Transcribe exactly the span of lines that begins the records and ends with the line holding "At the DFT-PBEsol", both boundary lines included.

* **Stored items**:
+++
Simulation summary

r²SCAN run on Hf2ReOs in Fm-3m, (311) surface, another cut finished: surface energy per unit area = 2.77 J/m2
r²SCAN run on Ba5NiPd3Cu in Cmc21, (010) surface, no spin finished: work function = 1.96 eV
Calculated properties

Formula  Symmetry  Case  Functional  net magnetic moment of the simulation cell (spin only) [μ_B]  Highest spin moment of any atom [μ_B]
calcium fluorotitanate (CaTiF$_6$)  C2/m  Lu-on-Ca substitution, 1 in every 4 substituted  BEEF-vdW  1  0.357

At the DFT-PBEsol level, the v_{P}⁰ defect in K4AgAuP2 (potassium silver gold phosphide) (C2/m) (calculated in a cell of 32 atoms) (remark: doubtful) shows a total spin magnetic moment of the cell of 0.333 μ_B and a largest local magnetic moment (spin contribution) of 0.018 μ_B.

At the DFT (LDA) level, the Fe_{Se} defect (site 1 of 2) in β-SeO2 (doped with 25% iron) shows a total spin magnetic moment of the cell of 4 μ_B and a largest local magnetic moment (spin contribution) of 2.910 μ_B.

Calculated properties

Q: What does SCAN give for In3NPAs (P3m1)?
A: The formation energy is -0.06 eV/atom.

Q: What does PBEsol+D3(BJ) give for HgZnTe2 (C2/m)?
A: The formation energy is -0.02 eV/atom.

Q: What does MACE-MPA-0 (machine-learned potential) give for Cu2CdMnCl6 (No. 146) (remark: doubtful: it relaxed to a cell whose proportions differ from the given one's by over 8%)?
A: The formation energy is -0.94 eV/atom.

Task: estimate the r2SCAN+D3(BJ)-ATM result for Ru2Cl3Br3 (No. 6) (remark: doubtful: it includes the strain energy of another functional's geometry).
Answer: formation energy -0.71 eV/atom

Q: What does SevenNet-0 (machine-learned potential) give for Pb2TiZrO6 (No. 123)?
A: The formation energy is -2.36 eV/atom.

Q: What does MACE-MPA-0 (machine-learned potential) give for SbNbO4 (No. 115)?
A: The formation energy is -1.99 eV/atom.

Q: What does PBE+U give for LiMn2Ge3O9 (No. 2)?
A: The formation energy is -2.12 eV/atom.

Task: estimate the vdW-DF-C09 result for Pt3Ni3Sn2 (No. 115).
Answer: formation energy -0.29 eV/atom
+++
* **Task output**:
Simulation summary

r²SCAN run on Hf2ReOs in Fm-3m, (311) surface, another cut finished: surface energy per unit area = 2.77 J/m2
r²SCAN run on Ba5NiPd3Cu in Cmc21, (010) surface, no spin finished: work function = 1.96 eV
Calculated properties

Formula  Symmetry  Case  Functional  net magnetic moment of the simulation cell (spin only) [μ_B]  Highest spin moment of any atom [μ_B]
calcium fluorotitanate (CaTiF$_6$)  C2/m  Lu-on-Ca substitution, 1 in every 4 substituted  BEEF-vdW  1  0.357

At the DFT-PBEsol level, the v_{P}⁰ defect in K4AgAuP2 (potassium silver gold phosphide) (C2/m) (calculated in a cell of 32 atoms) (remark: doubtful) shows a total spin magnetic moment of the cell of 0.333 μ_B and a largest local magnetic moment (spin contribution) of 0.018 μ_B.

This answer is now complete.